- EXERCISE PROMPT:
Each line below should be set down again unchanged.
BEGIN RECORDS SHOWN
Formula & Symmetry & System & experiment & Method & Remark & Electron affinity [eV] \\
\hline
Li$_{4}$CuNCl$_{2}$ & Immm & (1 0 0)-oriented surface, 9.0 Å thick & - & HSE06 & - & 2.79 \\
MgCd$_{3}$STe$_{3}$ & P3m1 & (11-20)-oriented surface, 8.9 Å thick & - & PBEsol & - & 3.69 \\
Ge$_{6}$SnSe$_{8}$ & R-3 & isolated sheet, layer count 1 & - & LDA & - & 4.89 \\
Ba2SeH2 & P-3m1 & (10-11) surface, 6.9 Å film & - & HSE06 & - & 1.25 \\
LaYCrN$_{4}$ & P2$_{1}$/m & (1 0 0)-oriented surface, 10.5 Å thick & - & HSE06 & - & 3.70 \\
RbAgH$_{2}$Br$_{4}$ & I222 & (0 1 0)-oriented surface, 4.0 Å thick & - & r2SCAN+D3(BJ)-ATM & - & 2.19 \\
MnZn2N3 & Cmc21 & (100) surface, 14.1 Å film & - & HSE06 & not the ground state; doubtful: this k-mesh is coarse for a metal & 4.29 \\
SrGe$_{2}$As$_{2}$ & - & neutral Ge vacancy in a sheet, cell size N$_{atoms}$ = 35 & - & r²SCAN & doubtful & 5.05 \\
BaHOCl & Pnma & (0 1 0)-oriented surface, 4.8 Å thick & - & HSE12 & - & 1.06 \\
END RECORDS SHOWN
- EXERCISE SOLUTION:
Formula & Symmetry & System & experiment & Method & Remark & Electron affinity [eV] \\
\hline
Li$_{4}$CuNCl$_{2}$ & Immm & (1 0 0)-oriented surface, 9.0 Å thick & - & HSE06 & - & 2.79 \\
MgCd$_{3}$STe$_{3}$ & P3m1 & (11-20)-oriented surface, 8.9 Å thick & - & PBEsol & - & 3.69 \\
Ge$_{6}$SnSe$_{8}$ & R-3 & isolated sheet, layer count 1 & - & LDA & - & 4.89 \\
Ba2SeH2 & P-3m1 & (10-11) surface, 6.9 Å film & - & HSE06 & - & 1.25 \\
LaYCrN$_{4}$ & P2$_{1}$/m & (1 0 0)-oriented surface, 10.5 Å thick & - & HSE06 & - & 3.70 \\
RbAgH$_{2}$Br$_{4}$ & I222 & (0 1 0)-oriented surface, 4.0 Å thick & - & r2SCAN+D3(BJ)-ATM & - & 2.19 \\
MnZn2N3 & Cmc21 & (100) surface, 14.1 Å film & - & HSE06 & not the ground state; doubtful: this k-mesh is coarse for a metal & 4.29 \\
SrGe$_{2}$As$_{2}$ & - & neutral Ge vacancy in a sheet, cell size N$_{atoms}$ = 35 & - & r²SCAN & doubtful & 5.05 \\
BaHOCl & Pnma & (0 1 0)-oriented surface, 4.8 Å thick & - & HSE12 & - & 1.06 \\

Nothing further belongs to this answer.